TASK DESCRIPTION
In the listing below, the lines starting with the line with "Cd3HgTe4 (Cm) was" and going on through the line with "CsRbRe2N4F4 (C2, monoclinic)" are to be reproduced exactly, and only those.

TASK INPUT
○ ○ ○ ○
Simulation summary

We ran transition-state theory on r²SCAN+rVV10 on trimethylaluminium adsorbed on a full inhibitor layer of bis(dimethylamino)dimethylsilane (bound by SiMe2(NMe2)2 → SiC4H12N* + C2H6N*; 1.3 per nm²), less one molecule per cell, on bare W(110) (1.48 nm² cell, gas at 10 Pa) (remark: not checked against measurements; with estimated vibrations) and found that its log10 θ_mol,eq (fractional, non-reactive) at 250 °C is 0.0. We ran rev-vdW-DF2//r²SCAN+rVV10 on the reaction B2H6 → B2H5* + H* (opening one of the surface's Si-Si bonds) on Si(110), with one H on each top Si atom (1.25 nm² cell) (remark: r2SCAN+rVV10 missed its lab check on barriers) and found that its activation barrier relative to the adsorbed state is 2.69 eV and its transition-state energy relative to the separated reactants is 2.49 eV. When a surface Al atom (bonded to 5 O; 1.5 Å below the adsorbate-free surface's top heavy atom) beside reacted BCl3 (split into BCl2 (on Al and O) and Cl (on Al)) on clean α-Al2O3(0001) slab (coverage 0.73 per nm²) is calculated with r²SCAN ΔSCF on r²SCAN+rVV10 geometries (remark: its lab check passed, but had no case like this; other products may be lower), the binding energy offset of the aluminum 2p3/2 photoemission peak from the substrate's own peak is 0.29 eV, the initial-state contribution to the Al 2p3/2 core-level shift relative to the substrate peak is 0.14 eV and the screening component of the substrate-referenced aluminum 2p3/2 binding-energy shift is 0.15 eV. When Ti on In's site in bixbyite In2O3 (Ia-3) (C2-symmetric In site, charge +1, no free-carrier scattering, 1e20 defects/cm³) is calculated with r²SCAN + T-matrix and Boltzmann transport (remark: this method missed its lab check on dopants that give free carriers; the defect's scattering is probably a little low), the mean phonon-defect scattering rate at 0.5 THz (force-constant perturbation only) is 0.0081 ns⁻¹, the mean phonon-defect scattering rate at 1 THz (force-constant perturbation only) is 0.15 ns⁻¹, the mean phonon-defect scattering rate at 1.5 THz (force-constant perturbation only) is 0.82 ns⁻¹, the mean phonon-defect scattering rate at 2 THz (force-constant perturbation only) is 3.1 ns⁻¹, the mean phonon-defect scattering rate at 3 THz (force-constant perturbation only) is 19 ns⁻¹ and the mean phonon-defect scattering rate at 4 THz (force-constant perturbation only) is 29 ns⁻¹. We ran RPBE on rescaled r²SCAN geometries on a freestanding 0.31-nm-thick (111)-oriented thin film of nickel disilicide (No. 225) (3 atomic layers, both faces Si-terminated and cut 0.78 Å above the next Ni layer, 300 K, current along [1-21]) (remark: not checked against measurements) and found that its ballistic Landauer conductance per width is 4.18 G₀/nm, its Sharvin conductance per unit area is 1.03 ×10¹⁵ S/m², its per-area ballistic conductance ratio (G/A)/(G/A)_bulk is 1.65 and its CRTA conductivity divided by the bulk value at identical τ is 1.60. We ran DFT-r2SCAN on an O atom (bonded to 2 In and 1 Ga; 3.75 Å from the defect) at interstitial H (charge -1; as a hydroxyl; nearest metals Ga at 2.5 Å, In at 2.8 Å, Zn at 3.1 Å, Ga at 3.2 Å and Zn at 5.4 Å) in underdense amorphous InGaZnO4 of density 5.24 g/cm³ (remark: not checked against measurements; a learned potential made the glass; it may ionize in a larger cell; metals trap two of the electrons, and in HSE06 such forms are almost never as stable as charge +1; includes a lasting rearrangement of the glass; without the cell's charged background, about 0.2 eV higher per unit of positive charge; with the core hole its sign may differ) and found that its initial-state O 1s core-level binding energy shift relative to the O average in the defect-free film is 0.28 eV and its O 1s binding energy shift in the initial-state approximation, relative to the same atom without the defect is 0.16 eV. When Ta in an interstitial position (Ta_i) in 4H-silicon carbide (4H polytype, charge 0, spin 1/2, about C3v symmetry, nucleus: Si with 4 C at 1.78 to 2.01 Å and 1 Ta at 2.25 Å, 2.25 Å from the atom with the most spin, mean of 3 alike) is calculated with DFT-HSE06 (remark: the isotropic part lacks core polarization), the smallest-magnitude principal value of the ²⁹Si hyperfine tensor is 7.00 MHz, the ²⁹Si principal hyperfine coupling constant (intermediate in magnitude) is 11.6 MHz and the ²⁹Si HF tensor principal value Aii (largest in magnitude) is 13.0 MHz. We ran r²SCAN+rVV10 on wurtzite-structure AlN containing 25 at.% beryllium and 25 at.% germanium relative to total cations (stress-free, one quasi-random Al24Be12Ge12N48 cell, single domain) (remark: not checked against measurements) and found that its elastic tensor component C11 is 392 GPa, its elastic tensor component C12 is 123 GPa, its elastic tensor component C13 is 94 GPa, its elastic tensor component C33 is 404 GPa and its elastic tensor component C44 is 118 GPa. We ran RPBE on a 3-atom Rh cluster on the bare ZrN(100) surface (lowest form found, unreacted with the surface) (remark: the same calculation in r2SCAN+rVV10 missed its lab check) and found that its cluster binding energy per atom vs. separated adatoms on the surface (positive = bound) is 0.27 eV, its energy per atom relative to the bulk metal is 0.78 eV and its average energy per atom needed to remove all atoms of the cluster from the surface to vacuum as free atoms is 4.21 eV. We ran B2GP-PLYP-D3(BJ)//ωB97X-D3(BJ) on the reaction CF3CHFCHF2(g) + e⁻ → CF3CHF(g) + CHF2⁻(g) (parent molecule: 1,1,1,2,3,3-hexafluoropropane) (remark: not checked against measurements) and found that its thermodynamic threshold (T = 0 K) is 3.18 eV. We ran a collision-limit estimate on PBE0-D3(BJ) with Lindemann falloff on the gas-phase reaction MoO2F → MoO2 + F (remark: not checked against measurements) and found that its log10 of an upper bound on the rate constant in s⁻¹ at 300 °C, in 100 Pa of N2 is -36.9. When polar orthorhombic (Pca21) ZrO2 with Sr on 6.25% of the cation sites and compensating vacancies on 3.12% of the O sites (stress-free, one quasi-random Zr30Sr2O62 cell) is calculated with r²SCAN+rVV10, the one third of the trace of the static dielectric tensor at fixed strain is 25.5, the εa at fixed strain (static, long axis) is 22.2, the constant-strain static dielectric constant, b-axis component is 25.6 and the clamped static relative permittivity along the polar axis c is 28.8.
○ ○ ○ ○
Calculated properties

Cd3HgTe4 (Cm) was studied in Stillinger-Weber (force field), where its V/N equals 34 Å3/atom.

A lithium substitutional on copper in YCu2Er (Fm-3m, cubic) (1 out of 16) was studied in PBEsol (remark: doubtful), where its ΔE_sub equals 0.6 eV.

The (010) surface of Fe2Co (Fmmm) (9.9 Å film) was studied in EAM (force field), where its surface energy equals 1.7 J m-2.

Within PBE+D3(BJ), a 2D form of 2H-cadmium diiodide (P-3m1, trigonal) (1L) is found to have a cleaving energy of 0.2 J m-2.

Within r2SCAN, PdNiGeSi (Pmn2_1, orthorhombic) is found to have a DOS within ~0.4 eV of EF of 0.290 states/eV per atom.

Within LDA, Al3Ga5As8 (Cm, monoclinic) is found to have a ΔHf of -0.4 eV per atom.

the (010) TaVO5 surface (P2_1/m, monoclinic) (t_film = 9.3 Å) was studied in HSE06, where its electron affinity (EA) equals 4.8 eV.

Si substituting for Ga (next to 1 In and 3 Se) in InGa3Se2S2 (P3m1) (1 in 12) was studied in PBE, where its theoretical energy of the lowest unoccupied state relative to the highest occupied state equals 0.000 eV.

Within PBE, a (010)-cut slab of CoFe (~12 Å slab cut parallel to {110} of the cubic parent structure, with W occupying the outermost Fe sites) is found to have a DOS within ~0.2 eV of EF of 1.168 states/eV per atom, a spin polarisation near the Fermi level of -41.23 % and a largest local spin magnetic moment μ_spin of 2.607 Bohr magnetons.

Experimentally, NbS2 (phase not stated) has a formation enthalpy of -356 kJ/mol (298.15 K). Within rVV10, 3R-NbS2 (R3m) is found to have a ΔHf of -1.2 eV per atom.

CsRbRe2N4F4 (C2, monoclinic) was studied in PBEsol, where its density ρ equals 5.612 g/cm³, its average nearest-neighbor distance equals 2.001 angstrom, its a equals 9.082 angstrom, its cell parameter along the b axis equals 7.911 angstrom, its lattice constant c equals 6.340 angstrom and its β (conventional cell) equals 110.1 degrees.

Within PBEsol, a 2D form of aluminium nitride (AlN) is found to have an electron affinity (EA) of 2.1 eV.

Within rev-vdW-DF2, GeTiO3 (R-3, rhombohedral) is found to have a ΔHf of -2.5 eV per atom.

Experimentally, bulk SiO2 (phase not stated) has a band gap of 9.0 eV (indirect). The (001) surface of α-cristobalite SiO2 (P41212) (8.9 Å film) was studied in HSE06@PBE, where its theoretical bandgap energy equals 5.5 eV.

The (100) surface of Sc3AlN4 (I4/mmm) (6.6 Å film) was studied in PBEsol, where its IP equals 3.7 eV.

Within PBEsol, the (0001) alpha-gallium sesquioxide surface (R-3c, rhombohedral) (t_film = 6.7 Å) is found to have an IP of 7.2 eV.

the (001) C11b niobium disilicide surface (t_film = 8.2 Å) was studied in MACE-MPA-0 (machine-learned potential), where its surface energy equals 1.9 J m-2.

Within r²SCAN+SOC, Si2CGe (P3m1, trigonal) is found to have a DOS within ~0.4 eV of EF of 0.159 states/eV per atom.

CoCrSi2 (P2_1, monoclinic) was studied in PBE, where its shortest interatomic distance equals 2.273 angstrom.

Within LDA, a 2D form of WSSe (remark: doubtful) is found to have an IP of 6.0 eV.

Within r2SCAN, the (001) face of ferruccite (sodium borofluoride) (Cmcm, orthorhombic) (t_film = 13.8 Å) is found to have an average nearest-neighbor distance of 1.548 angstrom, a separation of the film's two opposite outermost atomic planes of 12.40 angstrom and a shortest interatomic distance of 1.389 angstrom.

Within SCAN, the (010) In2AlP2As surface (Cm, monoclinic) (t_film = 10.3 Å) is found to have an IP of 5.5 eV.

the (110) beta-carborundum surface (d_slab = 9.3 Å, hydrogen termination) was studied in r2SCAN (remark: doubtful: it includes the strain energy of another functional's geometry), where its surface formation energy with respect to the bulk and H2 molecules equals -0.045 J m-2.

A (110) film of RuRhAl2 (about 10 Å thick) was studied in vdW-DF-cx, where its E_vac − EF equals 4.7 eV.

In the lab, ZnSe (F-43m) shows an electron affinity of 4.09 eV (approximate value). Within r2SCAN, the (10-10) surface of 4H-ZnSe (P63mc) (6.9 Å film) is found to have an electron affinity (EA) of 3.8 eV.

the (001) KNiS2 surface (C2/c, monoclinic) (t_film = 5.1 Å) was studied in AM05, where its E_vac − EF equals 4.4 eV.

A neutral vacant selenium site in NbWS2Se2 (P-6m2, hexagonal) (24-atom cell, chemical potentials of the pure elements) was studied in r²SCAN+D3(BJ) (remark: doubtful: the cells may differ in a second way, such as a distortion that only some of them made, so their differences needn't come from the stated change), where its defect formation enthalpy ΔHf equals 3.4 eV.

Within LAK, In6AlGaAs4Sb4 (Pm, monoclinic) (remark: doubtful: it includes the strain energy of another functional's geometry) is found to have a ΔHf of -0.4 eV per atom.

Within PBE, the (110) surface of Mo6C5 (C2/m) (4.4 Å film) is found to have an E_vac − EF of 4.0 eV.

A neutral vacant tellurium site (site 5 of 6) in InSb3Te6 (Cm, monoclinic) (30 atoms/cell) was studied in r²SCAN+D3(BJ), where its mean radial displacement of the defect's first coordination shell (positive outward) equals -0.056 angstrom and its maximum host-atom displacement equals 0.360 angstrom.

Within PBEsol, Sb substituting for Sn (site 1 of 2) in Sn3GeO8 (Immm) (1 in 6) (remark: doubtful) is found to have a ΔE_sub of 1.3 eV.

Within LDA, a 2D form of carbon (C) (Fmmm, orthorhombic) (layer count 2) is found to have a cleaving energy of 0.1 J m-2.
○ ○ ○ ○
TASK RESPONSE
Cd3HgTe4 (Cm) was studied in Stillinger-Weber (force field), where its V/N equals 34 Å3/atom.

A lithium substitutional on copper in YCu2Er (Fm-3m, cubic) (1 out of 16) was studied in PBEsol (remark: doubtful), where its ΔE_sub equals 0.6 eV.

The (010) surface of Fe2Co (Fmmm) (9.9 Å film) was studied in EAM (force field), where its surface energy equals 1.7 J m-2.

Within PBE+D3(BJ), a 2D form of 2H-cadmium diiodide (P-3m1, trigonal) (1L) is found to have a cleaving energy of 0.2 J m-2.

Within r2SCAN, PdNiGeSi (Pmn2_1, orthorhombic) is found to have a DOS within ~0.4 eV of EF of 0.290 states/eV per atom.

Within LDA, Al3Ga5As8 (Cm, monoclinic) is found to have a ΔHf of -0.4 eV per atom.

the (010) TaVO5 surface (P2_1/m, monoclinic) (t_film = 9.3 Å) was studied in HSE06, where its electron affinity (EA) equals 4.8 eV.

Si substituting for Ga (next to 1 In and 3 Se) in InGa3Se2S2 (P3m1) (1 in 12) was studied in PBE, where its theoretical energy of the lowest unoccupied state relative to the highest occupied state equals 0.000 eV.

Within PBE, a (010)-cut slab of CoFe (~12 Å slab cut parallel to {110} of the cubic parent structure, with W occupying the outermost Fe sites) is found to have a DOS within ~0.2 eV of EF of 1.168 states/eV per atom, a spin polarisation near the Fermi level of -41.23 % and a largest local spin magnetic moment μ_spin of 2.607 Bohr magnetons.

Experimentally, NbS2 (phase not stated) has a formation enthalpy of -356 kJ/mol (298.15 K). Within rVV10, 3R-NbS2 (R3m) is found to have a ΔHf of -1.2 eV per atom.

CsRbRe2N4F4 (C2, monoclinic) was studied in PBEsol, where its density ρ equals 5.612 g/cm³, its average nearest-neighbor distance equals 2.001 angstrom, its a equals 9.082 angstrom, its cell parameter along the b axis equals 7.911 angstrom, its lattice constant c equals 6.340 angstrom and its β (conventional cell) equals 110.1 degrees.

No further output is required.